Your assignment: Working from the records below, repeat exactly the lines starting at the line that contains "calculated density 6.234" and ending at the line that contains "shear modulus (VRH", inclusive.
== Segment start ==
Simulation summary

We ran a mean-field microkinetic model on r2SCAN+rVV10//rev-vdW-DF2 (worse than guessing on published processes) on thermal ALD of CoSi2 on Si-terminated CoSi2(111) from Co(CH2CHCH2)(CO)3, then SiCl4, then H2 (doses: 10 Pa for 2 s then 100 Pa for 10 s then 100 Pa for 10 s, with 5 s purges) (remark: this model missed its lab check; growth from the precursor alone may be false; the model has no sink for the precursor's carbon, so any that stays limits growth; unlimited, CVD-like growth from an endless supply of gas, off the film's composition, with solid C favoured) and found that its net Co growth per cycle (400 °C) is 6.9 atoms/nm² and its net Si growth per cycle (400 °C) is 0.039 atoms/nm².

We ran a mean-field microkinetic model on optB88-vdW//rev-vdW-DF2 (worse than guessing on published processes) on three-step thermal ALD of CoSi with Co2(CO)8, SiHCl3 and H2 pulses, in that order, on CoSi(100) with mixed Co–Si termination (doses: 10 Pa for 2 s then 100 Pa for 10 s then 100 Pa for 10 s, with 5 s purges) (remark: this model missed its lab check; growth from the precursor alone may be false; the model has no sink for the precursor's carbon, so any that stays limits growth; unlimited, CVD-like growth from an endless supply of gas, off the film's composition, with solid SiO2 favoured) and found that its net Co growth per cycle (200 °C) is 7.1 atoms/nm² and its net Si growth per cycle (200 °C) is 1.0 atoms/nm².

Simulation summary

Formula  Space group  System  Theory  Remark  Result  measured
In2NP  P3m1  at 1 GPa  WC  -  calculated E$_{g}$ 0.00 eV  -
NbAl$_{2}$LiO$_{6}$  R3  -  HSE06+BSE  -  exciton binding energy (lowest direct state) 1.134 eV; lowest optically allowed excitonic transition energy 4.183 eV; BSE refractive index at 589 nm 2.109  -
AlIn$_{2}$BSb$_{4}$  Amm2  -  PET-OMAD-S (machine-learned potential)  -  enthalpy of formation 0.17 eV/atom  -
Fe$_{2}$TlNaTe$_{4}$  C2  -  GGA-PBEsol  -  calculated density 6.234 g/cc; mean nearest-neighbour distance 2.680 Å; lattice parameter a 7.434 Å; unit cell dimension b 11.95 Å; unit-cell edge length c 5.620 Å; lattice angle β of the conventional cell 115.0 °  -
Sc6InN7  R-3  -  evGW0@r2SCAN  -  calculated min. direct gap 2.603 eV  -
CdB2PbO6  R-3  +2.4% biaxial strain in the (10-10) plane  M06-SX  -  calculated min. direct gap 3.680 eV  -
CuAlGaS3Br  Cm  -  SCAN+rVV10  -  calculated E$_{g}$ 1.44 eV  -
Hg$_{5}$Se$_{2}$Te$_{3}$  R3m  -  PBEsol+U  -  calculated E$_{g}$ 0.00 eV  -
ScAg$_{3}$Cl$_{6}$  R$\bar{3}$  -  GGA-PBEsol  -  enthalpy of formation -1.12 eV/atom  -
Ni$_{3}$ZnSr$_{2}$Si$_{4}$N$_{2}$  C222  -  rVV10  doubtful: it includes the strain energy of another functional's geometry  mixing enthalpy with respect to I4/mmm SrNi$_{2}$Si$_{2}$N and I4/mmm SrZn$_{2}$Si$_{2}$N 0.576 meV/atom  -
Zn$_{2}$BeSTe$_{2}$  Imm2  -  GGA-PBEsol  doubtful  ε$_{s}$ 10.9  -
MnNbAl  P63/mmc  -  SevenNet-l3i5 (machine-learned potential)  without LO-TO splitting  highest optical phonon frequency at Γ 380 cm-1  -
MgLiCuSnS4  I-4  -  HSE  -  enthalpy of formation -0.95 eV/atom  -
Bi$_{2}$Ni  C2/m  -  r²SCAN  -  D(E) averaged from about 0.2 eV below to about 0.2 eV above E$_{F}$ 0.456 states/eV per atom  -
rock-salt gallium(III) nitride  Fm$\bar{3}$m  +2% strain applied along the [001] axis  sX-LDA  -  calculated min. direct gap 3.360 eV  unstrained GaN (P63mc): band gap = 3.44 eV (direct)
BaCaF4  Cmc21  -  GGA-PBEsol  -  shear modulus (VRH average) 19.00 GPa; isotropic Young's modulus in the Voigt–Reuss–Hill (VRH) scheme 50.20 GPa; Voigt-Reuss-Hill Poisson ratio ν$_{VRH}$ 0.321; speed of sound (longitudinal, polycrystalline) 4.226 km s⁻¹; polycrystalline shear wave velocity 2.169 km s⁻¹  -
InK$_{2}$CsCl$_{6}$  R3  biaxially strained by +2% in the (0001) plane  r²SCAN  -  lattice parameter a 7.872 Å; unit-cell edge length c 19.59 Å; calculated density 2.551 g/cc; mean nearest-neighbour distance 2.747 Å; shortest bond length from K to its first coordination sphere 3.094 Å; longest K–neighbour distance in the first coordination sphere 3.364 Å  -
ZnMn$_{2}$Y  R3m  -  vdW-DF2  -  D(E) averaged from about 0.2 eV below to about 0.2 eV above E$_{F}$ 0.771 states/eV per atom; average Fermi velocity 2.569 10⁵ m/s; largest local magnetic moment (spin contribution) 0.000 Bohr magnetons  -
AlAuZr  P$\bar{6}$m2  -  GGA-PBEsol  -  mean atomic volume 18.1 Å³ per atom  -
Zr$_{3}$Te$_{2}$Se  R32  -  r2SCAN+rVV10  -  mean atomic volume 22.7 Å³ per atom  -
wurtzite aluminum nitride  -  -  DD-RSH-CAM  -  calculated E$_{g}$ 6.52 eV  band gap = 6.28 eV (wurtzite, 300 K)
Al$_{3}$NiRh$_{2}$Ti$_{2}$Hf  Amm2  -  r2SCAN-L  -  mean atomic volume 15.3 Å³ per atom  -
SrCuO2  Cmmm  -  MACE-MPA-0 (machine-learned potential)  -  mean atomic volume 13.6 Å³ per atom  -
Mg4ZnSn  P4/mmm  -  HSE  -  mean atomic volume 24.4 Å³ per atom  -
== Segment end ==
Solved exercise:
Fe$_{2}$TlNaTe$_{4}$  C2  -  GGA-PBEsol  -  calculated density 6.234 g/cc; mean nearest-neighbour distance 2.680 Å; lattice parameter a 7.434 Å; unit cell dimension b 11.95 Å; unit-cell edge length c 5.620 Å; lattice angle β of the conventional cell 115.0 °  -
Sc6InN7  R-3  -  evGW0@r2SCAN  -  calculated min. direct gap 2.603 eV  -
CdB2PbO6  R-3  +2.4% biaxial strain in the (10-10) plane  M06-SX  -  calculated min. direct gap 3.680 eV  -
CuAlGaS3Br  Cm  -  SCAN+rVV10  -  calculated E$_{g}$ 1.44 eV  -
Hg$_{5}$Se$_{2}$Te$_{3}$  R3m  -  PBEsol+U  -  calculated E$_{g}$ 0.00 eV  -
ScAg$_{3}$Cl$_{6}$  R$\bar{3}$  -  GGA-PBEsol  -  enthalpy of formation -1.12 eV/atom  -
Ni$_{3}$ZnSr$_{2}$Si$_{4}$N$_{2}$  C222  -  rVV10  doubtful: it includes the strain energy of another functional's geometry  mixing enthalpy with respect to I4/mmm SrNi$_{2}$Si$_{2}$N and I4/mmm SrZn$_{2}$Si$_{2}$N 0.576 meV/atom  -
Zn$_{2}$BeSTe$_{2}$  Imm2  -  GGA-PBEsol  doubtful  ε$_{s}$ 10.9  -
MnNbAl  P63/mmc  -  SevenNet-l3i5 (machine-learned potential)  without LO-TO splitting  highest optical phonon frequency at Γ 380 cm-1  -
MgLiCuSnS4  I-4  -  HSE  -  enthalpy of formation -0.95 eV/atom  -
Bi$_{2}$Ni  C2/m  -  r²SCAN  -  D(E) averaged from about 0.2 eV below to about 0.2 eV above E$_{F}$ 0.456 states/eV per atom  -
rock-salt gallium(III) nitride  Fm$\bar{3}$m  +2% strain applied along the [001] axis  sX-LDA  -  calculated min. direct gap 3.360 eV  unstrained GaN (P63mc): band gap = 3.44 eV (direct)
BaCaF4  Cmc21  -  GGA-PBEsol  -  shear modulus (VRH average) 19.00 GPa; isotropic Young's modulus in the Voigt–Reuss–Hill (VRH) scheme 50.20 GPa; Voigt-Reuss-Hill Poisson ratio ν$_{VRH}$ 0.321; speed of sound (longitudinal, polycrystalline) 4.226 km s⁻¹; polycrystalline shear wave velocity 2.169 km s⁻¹  -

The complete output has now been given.